* Activity: When you find the line with "According to PBEsol, TaNbSb2O10" among the records below, reproduce it and each line after it exactly, ending with the line with "At the r2SCAN level, Cd2MgSe3".

* Saved data entries:
****************************************

According to PBE, Zn2SnO4 (space group Pbam) (+0.5% biaxial strain in the (001) plane) (remark: doubtful) has a hole effective mass (harmonic mean over directions) of 2.598 m0.
According to PBEsol, K2Hg3Si2S8 (space group C2) has a hole effective mass (harmonic mean over directions) of 0.762 m0.
According to PBE+D3(BJ), PbCP2H5I3 (space group Amm2) has a hole effective mass (harmonic mean over directions) of 0.730 m0.
According to PBEsol, TaNbSb2O10 (space group Pm) (-2.4% biaxial strain in the (001) plane) (remark: doubtful) has a hole effective mass (harmonic mean over directions) of 2.180 m0.
At the r2SCAN level, Cd2MgSe3 (space group P3m1) ([1-100] axis strained uniaxially by +4.5%) shows a hole effective mass (harmonic mean over directions) of 0.321 m0.
According to PBE, In6AlGaS8 (space group Amm2) has a hole effective mass (harmonic mean over directions) of 0.651 m0.
At the r2SCAN+D3(BJ) level, ordered Sr0.5Ca0.5Br2 (space group P4/nmm) shows a hole effective mass (harmonic mean over directions) of 1.415 m0.
At the PBE level, GaAl2As3 (space group Cc) shows a hole effective mass (harmonic mean over directions) of 0.192 m0.
According to PBEsol, HfZr2SiO8 (space group P-4m2) (remark: doubtful) has a hole effective mass (harmonic mean over directions) of 1.365 m0.
At the r2SCAN level, vacancy-ordered double perovskite rubidium hexachlorostannate (space group Fm-3m) ([110] axis strained uniaxially by -3%) (remark: doubtful) shows a hole effective mass (harmonic mean over directions) of 1.453 m0.
At the PBE level, BaSrTi2O6 (space group Pm) (+1.5% uniaxial strain along [100]) (remark: doubtful) shows a hole effective mass (harmonic mean over directions) of 1.262 m0.
According to r2SCAN, LaBiLu2O6 (space group P-3m1) has a hole effective mass (harmonic mean over directions) of 1.619 m0.
According to rev-vdW-DF2, boron nitride (space group Fmm2) ([100] axis strained uniaxially by -1.2%) has a hole effective mass (harmonic mean over directions) of 0.914 m0, a total energy per atom referenced to zero strain of 3.487 meV per atom and a tension-positive uniaxial stress of -10.27 GPa.
At the GFN1-xTB (tight binding) level, ordered Hf0.25Ti0.75O2 (space group P2/m) ((100) plane strained biaxially by -1%) shows a hole effective mass (harmonic mean over directions) of 0.923 m0, a total energy per atom referenced to zero strain of 1.403 meV per atom and an average of the two in-plane principal stresses (tension taken as positive) of -2.244 GPa.
At the WC level, Pb3S2Se (space group I4/mmm) ((001) plane strained biaxially by +0.8%) shows a hole effective mass (harmonic mean over directions) of 0.141 m0.
At the PBE level, GaAlAs2 (space group P3m1) (+1.5% biaxial strain in the (0001) plane) shows a hole effective mass (harmonic mean over directions) of 0.205 m0.
At the PBEsol level, ordered CuScS1.5Se0.5 (space group C2) (under 1.5 GPa pressure) shows a hole effective mass (harmonic mean over directions) of 1.476 m0.
At the r2SCAN level, cubic BZO (space group Pm-3m) ([110] axis strained uniaxially by -2.4%) (remark: doubtful) shows a hole effective mass (harmonic mean over directions) of 1.221 m0.
According to RPBE, cubic perovskite STO (-4.5% (111) biaxial strain, out-of-plane dimension fixed) has a hole effective mass (harmonic mean over directions) of 1.117 m0.
At the PBEsol+D3 level, 3C-silicon carbide (+1.5% (001) biaxial strain, out-of-plane dimension fixed) shows a hole effective mass (harmonic mean over directions) of 0.544 m0, a total energy per atom referenced to zero strain of 7.572 meV per atom and an average of the two in-plane principal stresses (tension taken as positive) of 7.504 GPa. When unstrained SiC (3C, F-43m) is measured, the hole mass is 0.45 m_e.
At the LDA level, SnGeN2 (space group Ima2) (-1.5% biaxial strain in the (001) plane) shows a hole effective mass (harmonic mean over directions) of 0.612 m0.
At the optB88-vdW level, ordered W0.5Mo0.5Se1.75Te0.25 (space group Pm) shows a hole effective mass (harmonic mean over directions) of 1.047 m0.
At the PBE level, ordered Na0.5Li0.5NbO3 (space group R3) shows a hole effective mass (harmonic mean over directions) of 2.957 m0.
At the PBE+D3(BJ) level, Ag4FCl3 (space group P4/mmm) (+1% (110) biaxial strain, out-of-plane dimension fixed) shows a hole effective mass (harmonic mean over directions) of 0.689 m0.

****************************************

* Output of the task:
According to PBEsol, TaNbSb2O10 (space group Pm) (-2.4% biaxial strain in the (001) plane) (remark: doubtful) has a hole effective mass (harmonic mean over directions) of 2.180 m0.
At the r2SCAN level, Cd2MgSe3 (space group P3m1) ([1-100] axis strained uniaxially by +4.5%) shows a hole effective mass (harmonic mean over directions) of 0.321 m0.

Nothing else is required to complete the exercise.